* [Work request]
Search the listing below for the line containing "ordered GaTe₀.₃₇₅Se₀.₆₂₅; -;". From there through the line containing "SrRh2As2; I4/mmm; (101)", transcribe every line exactly, both ends included.

* [Supplied records]
+ + + +

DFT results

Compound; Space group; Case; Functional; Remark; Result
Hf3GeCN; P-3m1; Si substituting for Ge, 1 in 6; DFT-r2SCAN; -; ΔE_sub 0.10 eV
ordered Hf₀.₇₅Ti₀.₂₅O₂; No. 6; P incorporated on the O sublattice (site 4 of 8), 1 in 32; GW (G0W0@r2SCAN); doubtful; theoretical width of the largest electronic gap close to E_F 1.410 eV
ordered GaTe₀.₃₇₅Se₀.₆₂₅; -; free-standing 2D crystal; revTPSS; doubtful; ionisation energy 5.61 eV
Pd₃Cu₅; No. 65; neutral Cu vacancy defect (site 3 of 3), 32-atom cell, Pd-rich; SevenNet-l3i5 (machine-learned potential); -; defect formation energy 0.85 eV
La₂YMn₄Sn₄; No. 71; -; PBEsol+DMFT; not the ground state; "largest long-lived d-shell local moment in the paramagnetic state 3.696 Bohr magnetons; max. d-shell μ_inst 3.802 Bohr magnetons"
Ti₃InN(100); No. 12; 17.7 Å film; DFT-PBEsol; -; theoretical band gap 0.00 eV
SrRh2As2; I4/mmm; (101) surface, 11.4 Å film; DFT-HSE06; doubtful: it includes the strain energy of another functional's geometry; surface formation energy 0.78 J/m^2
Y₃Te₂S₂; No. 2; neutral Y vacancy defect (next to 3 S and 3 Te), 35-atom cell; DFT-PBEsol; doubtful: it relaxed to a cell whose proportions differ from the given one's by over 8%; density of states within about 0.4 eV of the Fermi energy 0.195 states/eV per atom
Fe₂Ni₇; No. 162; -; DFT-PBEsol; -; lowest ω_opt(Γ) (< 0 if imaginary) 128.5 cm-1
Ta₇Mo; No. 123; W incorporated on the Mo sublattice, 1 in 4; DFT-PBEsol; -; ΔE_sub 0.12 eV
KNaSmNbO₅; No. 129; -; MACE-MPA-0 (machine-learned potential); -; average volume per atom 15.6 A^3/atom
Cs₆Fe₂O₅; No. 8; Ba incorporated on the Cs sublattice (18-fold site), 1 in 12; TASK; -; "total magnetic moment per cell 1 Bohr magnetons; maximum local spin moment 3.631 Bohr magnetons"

+ + + +

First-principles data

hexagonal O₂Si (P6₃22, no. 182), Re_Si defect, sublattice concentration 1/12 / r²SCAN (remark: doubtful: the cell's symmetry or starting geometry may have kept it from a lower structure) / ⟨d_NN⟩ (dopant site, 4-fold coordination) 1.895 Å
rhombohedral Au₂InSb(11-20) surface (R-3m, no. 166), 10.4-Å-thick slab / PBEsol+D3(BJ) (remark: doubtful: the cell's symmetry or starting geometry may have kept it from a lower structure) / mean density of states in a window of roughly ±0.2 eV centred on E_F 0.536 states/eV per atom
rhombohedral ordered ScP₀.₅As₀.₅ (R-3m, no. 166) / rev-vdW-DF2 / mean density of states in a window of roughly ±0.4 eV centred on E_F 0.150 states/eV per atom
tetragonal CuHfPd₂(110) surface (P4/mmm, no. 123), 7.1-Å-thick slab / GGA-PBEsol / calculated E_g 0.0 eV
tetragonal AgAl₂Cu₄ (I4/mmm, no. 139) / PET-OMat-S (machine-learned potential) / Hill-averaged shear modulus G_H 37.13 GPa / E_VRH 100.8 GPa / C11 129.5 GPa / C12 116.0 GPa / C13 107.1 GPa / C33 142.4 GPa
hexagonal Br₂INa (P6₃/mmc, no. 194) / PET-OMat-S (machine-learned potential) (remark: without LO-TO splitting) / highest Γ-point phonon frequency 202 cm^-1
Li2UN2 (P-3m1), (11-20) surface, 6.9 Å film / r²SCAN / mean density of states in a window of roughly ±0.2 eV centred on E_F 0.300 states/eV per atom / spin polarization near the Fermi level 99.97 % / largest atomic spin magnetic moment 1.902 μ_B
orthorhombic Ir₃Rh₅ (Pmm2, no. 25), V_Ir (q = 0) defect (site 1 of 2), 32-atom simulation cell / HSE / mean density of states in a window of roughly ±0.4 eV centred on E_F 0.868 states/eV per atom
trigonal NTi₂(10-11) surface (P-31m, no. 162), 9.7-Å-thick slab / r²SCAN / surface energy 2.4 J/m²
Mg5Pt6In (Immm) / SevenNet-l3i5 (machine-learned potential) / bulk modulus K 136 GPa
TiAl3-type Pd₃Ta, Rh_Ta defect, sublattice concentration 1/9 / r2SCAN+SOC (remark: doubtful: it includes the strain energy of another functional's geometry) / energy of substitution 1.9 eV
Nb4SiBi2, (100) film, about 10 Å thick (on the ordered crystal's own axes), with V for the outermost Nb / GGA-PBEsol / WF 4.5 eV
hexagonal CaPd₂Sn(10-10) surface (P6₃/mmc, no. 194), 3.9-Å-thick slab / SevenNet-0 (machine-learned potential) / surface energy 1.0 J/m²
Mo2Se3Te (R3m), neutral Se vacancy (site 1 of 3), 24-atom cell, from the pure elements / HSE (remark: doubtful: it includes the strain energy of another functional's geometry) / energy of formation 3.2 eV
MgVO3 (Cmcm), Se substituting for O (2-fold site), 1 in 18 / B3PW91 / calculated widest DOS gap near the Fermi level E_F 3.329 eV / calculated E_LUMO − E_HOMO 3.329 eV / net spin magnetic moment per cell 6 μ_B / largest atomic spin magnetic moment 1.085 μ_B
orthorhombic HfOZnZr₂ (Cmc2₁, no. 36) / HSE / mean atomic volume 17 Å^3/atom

+ + + +

* [Task result]
ordered GaTe₀.₃₇₅Se₀.₆₂₅; -; free-standing 2D crystal; revTPSS; doubtful; ionisation energy 5.61 eV
Pd₃Cu₅; No. 65; neutral Cu vacancy defect (site 3 of 3), 32-atom cell, Pd-rich; SevenNet-l3i5 (machine-learned potential); -; defect formation energy 0.85 eV
La₂YMn₄Sn₄; No. 71; -; PBEsol+DMFT; not the ground state; "largest long-lived d-shell local moment in the paramagnetic state 3.696 Bohr magnetons; max. d-shell μ_inst 3.802 Bohr magnetons"
Ti₃InN(100); No. 12; 17.7 Å film; DFT-PBEsol; -; theoretical band gap 0.00 eV
SrRh2As2; I4/mmm; (101) surface, 11.4 Å film; DFT-HSE06; doubtful: it includes the strain energy of another functional's geometry; surface formation energy 0.78 J/m^2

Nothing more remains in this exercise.